**About this exercise**
Reproduce the opening lines of the records exactly, please, stopping after the line that contains "3. Ag2Sc4BiAsSe4 in".

Stored data entries

Simulation summary

1. BiAlCu in #186: DFT (PBEsol) energy of formation 0.1 eV/atom
2. Ir₃P₃I₅Cl in #157: DFT (LDA) energy of formation -0.6 eV/atom
3. Ag2Sc4BiAsSe4 in C222: DFT (PBEsol) energy of formation -0.8 eV/atom
4. Ca₄PBiCl₂ in #10: hybrid DFT (HSE06) energy of formation -1.6 eV/atom
5. Ni₃Mg₂As in #166: hybrid DFT (HSE06) (remark: doubtful: it includes the strain energy of another functional's geometry) energy of formation -0.4 eV/atom
6. AuMoTi₂ in #40: vdW-DF-cx (remark: doubtful: it includes the strain energy of another functional's geometry) energy of formation -0.3 eV/atom
7. GaAu₆Sr₄Si in #42: SCAN (remark: doubtful: it includes the strain energy of another functional's geometry) energy of formation -0.9 eV/atom
8. CsSiTe₃ in #2: DFT (PBEsol) energy of formation -0.4 eV/atom
9. Sn₃TiS₇Se in #160: DFT (LDA) (remark: doubtful: it includes the strain energy of another functional's geometry) energy of formation -0.7 eV/atom
10. α-TeO2 in P41212: MS-B86bl energy of formation -0.9 eV/atom; vs measured: formation enthalpy = -77.69 kcal/mol, or -1.123 eV/atom (298 K)
11. ScCoFeGe2 in I-4m2: DFT (LDA) energy of formation -0.6 eV/atom
12. Co₂WVSb₂ in #115: DFT (PBEsol) energy of formation 0.1 eV/atom
13. ZnSr₃N in #221: mBEEF energy of formation -0.4 eV/atom
14. Zn₆AuCu₂Nb₃ in #65: optB88-vdW energy of formation -0.2 eV/atom
15. Ga₅Pd in #189: DFT (PBEsol) energy of formation -0.2 eV/atom
16. Nb₃TaS₈ in #12: DFT (r2SCAN) (remark: doubtful: it includes the strain energy of another functional's geometry) energy of formation -1.2 eV/atom
17. AlPd₈ in #139: PET-MAD-S 1.6 (machine-learned potential) energy of formation -0.3 eV/atom
18. Na₂KRbSeS in #44: DFT (PBEsol) energy of formation -1.1 eV/atom
19. Rh₃Ti₂Mg in #123: OFR2 (remark: doubtful: it includes the strain energy of another functional's geometry) energy of formation -0.8 eV/atom
20. TlPdMg₄ in #97: revTPSS (remark: doubtful: it includes the strain energy of another functional's geometry) energy of formation -0.2 eV/atom
21. AlAg₃B₈ in #191: DFT (LDA) energy of formation 0.4 eV/atom
22. MgHg₃S₂Se₂ in #35: WC (remark: doubtful: it includes the strain energy of another functional's geometry) energy of formation -0.4 eV/atom
23. Bi₂RbNaO₄ in #5: DFT (r2SCAN) energy of formation -1.4 eV/atom
24. Ru₃CuNi₂Pt₂ in #69: DFT (r2SCAN) energy of formation 0.1 eV/atom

**Answer section**
Simulation summary

1. BiAlCu in #186: DFT (PBEsol) energy of formation 0.1 eV/atom
2. Ir₃P₃I₅Cl in #157: DFT (LDA) energy of formation -0.6 eV/atom
3. Ag2Sc4BiAsSe4 in C222: DFT (PBEsol) energy of formation -0.8 eV/atom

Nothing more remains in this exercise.